Instructions to follow -
One part of the entries below is wanted: the lines from the one containing "barrier 2.6 eV |" through the one containing "energy 0.5 J/m² |". Write those out exactly and nothing else.

Input data -
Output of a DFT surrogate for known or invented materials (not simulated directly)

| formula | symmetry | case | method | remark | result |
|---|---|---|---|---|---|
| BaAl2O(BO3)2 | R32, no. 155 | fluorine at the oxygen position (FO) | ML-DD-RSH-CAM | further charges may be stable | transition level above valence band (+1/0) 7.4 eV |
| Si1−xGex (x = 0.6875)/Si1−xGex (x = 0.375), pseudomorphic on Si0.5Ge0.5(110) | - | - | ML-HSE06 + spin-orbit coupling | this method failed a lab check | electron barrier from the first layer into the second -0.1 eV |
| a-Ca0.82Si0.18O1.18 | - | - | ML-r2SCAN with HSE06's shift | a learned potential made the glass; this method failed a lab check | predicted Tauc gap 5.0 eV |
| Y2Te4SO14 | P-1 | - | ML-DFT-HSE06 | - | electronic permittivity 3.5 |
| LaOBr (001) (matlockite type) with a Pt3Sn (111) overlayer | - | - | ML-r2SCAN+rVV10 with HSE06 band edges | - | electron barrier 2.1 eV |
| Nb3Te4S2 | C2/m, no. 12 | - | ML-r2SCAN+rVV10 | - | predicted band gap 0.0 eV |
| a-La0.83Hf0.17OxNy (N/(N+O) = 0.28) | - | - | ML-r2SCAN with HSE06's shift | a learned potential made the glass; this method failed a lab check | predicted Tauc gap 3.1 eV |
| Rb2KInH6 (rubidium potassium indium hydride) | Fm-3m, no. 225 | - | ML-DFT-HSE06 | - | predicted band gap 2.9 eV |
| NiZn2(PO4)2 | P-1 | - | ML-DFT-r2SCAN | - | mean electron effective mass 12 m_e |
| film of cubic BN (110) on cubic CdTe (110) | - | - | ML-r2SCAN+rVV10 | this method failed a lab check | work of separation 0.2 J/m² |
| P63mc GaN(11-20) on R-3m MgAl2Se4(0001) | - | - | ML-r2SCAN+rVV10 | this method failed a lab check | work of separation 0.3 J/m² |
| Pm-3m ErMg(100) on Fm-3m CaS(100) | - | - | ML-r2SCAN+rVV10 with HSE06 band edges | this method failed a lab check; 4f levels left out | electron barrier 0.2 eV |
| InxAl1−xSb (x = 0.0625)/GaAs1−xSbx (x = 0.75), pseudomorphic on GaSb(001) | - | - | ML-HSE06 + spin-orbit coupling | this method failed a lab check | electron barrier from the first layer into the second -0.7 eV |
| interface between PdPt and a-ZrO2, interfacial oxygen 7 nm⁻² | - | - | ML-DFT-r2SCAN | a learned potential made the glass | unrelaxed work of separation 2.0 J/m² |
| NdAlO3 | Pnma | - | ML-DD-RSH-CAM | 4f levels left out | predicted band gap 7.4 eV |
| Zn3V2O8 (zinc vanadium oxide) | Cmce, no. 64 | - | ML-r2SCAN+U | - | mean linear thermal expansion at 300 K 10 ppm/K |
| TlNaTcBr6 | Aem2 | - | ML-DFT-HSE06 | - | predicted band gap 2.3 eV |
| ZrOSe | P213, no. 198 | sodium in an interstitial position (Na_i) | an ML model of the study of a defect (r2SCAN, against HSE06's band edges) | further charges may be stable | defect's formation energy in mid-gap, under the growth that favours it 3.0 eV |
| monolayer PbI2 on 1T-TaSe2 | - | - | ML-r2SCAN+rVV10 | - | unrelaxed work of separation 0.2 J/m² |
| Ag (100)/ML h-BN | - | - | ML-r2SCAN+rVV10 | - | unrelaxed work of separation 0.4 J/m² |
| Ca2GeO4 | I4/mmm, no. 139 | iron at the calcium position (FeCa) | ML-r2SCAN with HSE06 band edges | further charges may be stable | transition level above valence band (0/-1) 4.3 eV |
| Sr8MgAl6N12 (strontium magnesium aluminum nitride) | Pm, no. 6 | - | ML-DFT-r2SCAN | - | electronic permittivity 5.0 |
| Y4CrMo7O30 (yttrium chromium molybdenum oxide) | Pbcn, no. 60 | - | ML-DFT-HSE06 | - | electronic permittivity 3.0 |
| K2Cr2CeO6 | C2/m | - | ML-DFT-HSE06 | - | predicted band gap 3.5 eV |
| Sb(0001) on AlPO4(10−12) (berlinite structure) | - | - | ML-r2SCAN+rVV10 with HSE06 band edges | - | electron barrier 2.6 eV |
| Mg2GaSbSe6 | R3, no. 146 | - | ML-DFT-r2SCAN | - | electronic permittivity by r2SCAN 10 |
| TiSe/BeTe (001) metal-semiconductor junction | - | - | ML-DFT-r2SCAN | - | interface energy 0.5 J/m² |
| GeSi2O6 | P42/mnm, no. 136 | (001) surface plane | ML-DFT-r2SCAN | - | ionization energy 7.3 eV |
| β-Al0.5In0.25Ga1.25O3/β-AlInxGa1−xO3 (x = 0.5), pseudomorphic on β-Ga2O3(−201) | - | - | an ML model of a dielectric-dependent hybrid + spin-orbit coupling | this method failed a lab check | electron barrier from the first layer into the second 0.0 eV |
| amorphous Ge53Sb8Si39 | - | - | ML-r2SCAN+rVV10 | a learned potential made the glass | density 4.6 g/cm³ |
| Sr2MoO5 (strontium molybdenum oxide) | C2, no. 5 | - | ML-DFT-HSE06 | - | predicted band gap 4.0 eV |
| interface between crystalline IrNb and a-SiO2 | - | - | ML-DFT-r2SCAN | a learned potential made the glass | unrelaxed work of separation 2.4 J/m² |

Your solution -
| Sb(0001) on AlPO4(10−12) (berlinite structure) | - | - | ML-r2SCAN+rVV10 with HSE06 band edges | - | electron barrier 2.6 eV |
| Mg2GaSbSe6 | R3, no. 146 | - | ML-DFT-r2SCAN | - | electronic permittivity by r2SCAN 10 |
| TiSe/BeTe (001) metal-semiconductor junction | - | - | ML-DFT-r2SCAN | - | interface energy 0.5 J/m² |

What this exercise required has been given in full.